Work out the number of lines below containing the word "method" and give nothing besides it.

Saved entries
________

First-principles data

formula, symmetry, case, functional, result
Na₄CdTl₃, P4̄m2, -, revPBE, density of states within about 0.2 eV of the Fermi level 0.304 states/eV per atom
Ge2Ga2Te5, P-3m1, -, r2SCAN, density of states within about 0.2 eV of the Fermi level 0.320 states/eV per atom
HfTiN, Cmmm, "ε_[100] = -0.5%, uniaxial", optB88-vdW, "density of states within about 0.2 eV of the Fermi level 0.457 states/eV per atom; energy relative to the unstrained cell 0.345 meV/atom; uniaxial stress, positive in tension -1.591 GPa"
NbSi, Cmmm, -, LDA, density of states within about 0.2 eV of the Fermi level 0.516 states/eV per atom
- AsSe₂S₃F (P1): PET-MAD-S 1.6+D3(BJ) (machine-learned potential) wavenumber of the lowest-lying optical phonon at the Brillouin zone centre (negative if imaginary) 23.74 1/cm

First-principles data

According to r2SCAN+U, Ba2YCr3O8 (P4/mmm) has a N(E_F) of 0.12 per eV per atom.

[MACE-MPA-0 (machine-learned potential)] indium gallium nitride (InGa4N5) [Imm2, no. 44], P at the N position (next to 2 Ga and 2 In), 1-in-15 replacement: substitution energy = 1.6 eV
[PET-MAD-S 1.6 (machine-learned potential)] intermetallic ScRuGa3 [Pm-3m, no. 221], Zn at the Ga position (14-fold site), 1-in-18 replacement: substitution energy = 0.1 eV
[hybrid DFT (HSE06)] indium gallium antimonide (In5GaSb6) [Pmm2, no. 25], Pb at the In position (site 1 of 3), 1-in-20 replacement (remark: doubtful: it includes the strain energy of another functional's geometry): substitution energy = 1.2 eV
[AM05] Sn3Te [P4/mmm], Pb substituting for Sn (next to 4 Sn and 2 Te), 1 in 24 (remark: doubtful: it includes the strain energy of another functional's geometry): substitution energy = 0.1 eV
[DFT (r2SCAN)] Ir4CuAl5 [P4/mmm], Fe substituting for Cu, 1 in 4 (remark: doubtful): substitution energy = -0.2 eV
[N12] intermetallic Au3Ag2Sn2 [C2/m, no. 12], In at the Ag position, 1-in-8 replacement (remark: doubtful: it includes the strain energy of another functional's geometry): substitution energy = 0.3 eV
[DFT (r2SCAN)] YAu8Al2 [C2/m], Zr substituting for Y, 1 in 4: substitution energy = 1.5 eV
[OFR2] Hf3S5Te [P3m1], Sb substituting for Te, 1 in 4 (remark: doubtful: it includes the strain energy of another functional's geometry): substitution energy = 1.2 eV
{"compound": "post-perovskite magnesium metagermanate", "space_group": "Cmcm", "system": "(001) plane strained biaxially by +0.5%", "method": "LDA", "remark": "doubtful", "hole mass (harmonic mean over directions) [m_e]": 1.666}
{"compound": "indium selenobromide", "space_group": "P3m1", "method": "rev-vdW-DF2", "remark": "doubtful", "hole mass (harmonic mean over directions) [m_e]": 0.499}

Computed values

Calculations on a native Zr interstitial in monoclinic ZrO<sub>2</sub> (space group #14) (charge -1, spin 1/2, about C1 symmetry, nucleus: Zr with 7 O at 2.14 to 2.31 Å and 1 Zr at 2.67 Å, with the most spin) with r²SCAN on HSE06 geometries (remark: not checked against measurements) yield a ⁹¹Zr quadrupole coupling constant C<sub>Q</sub> of 28.8 MHz.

________

Solution
2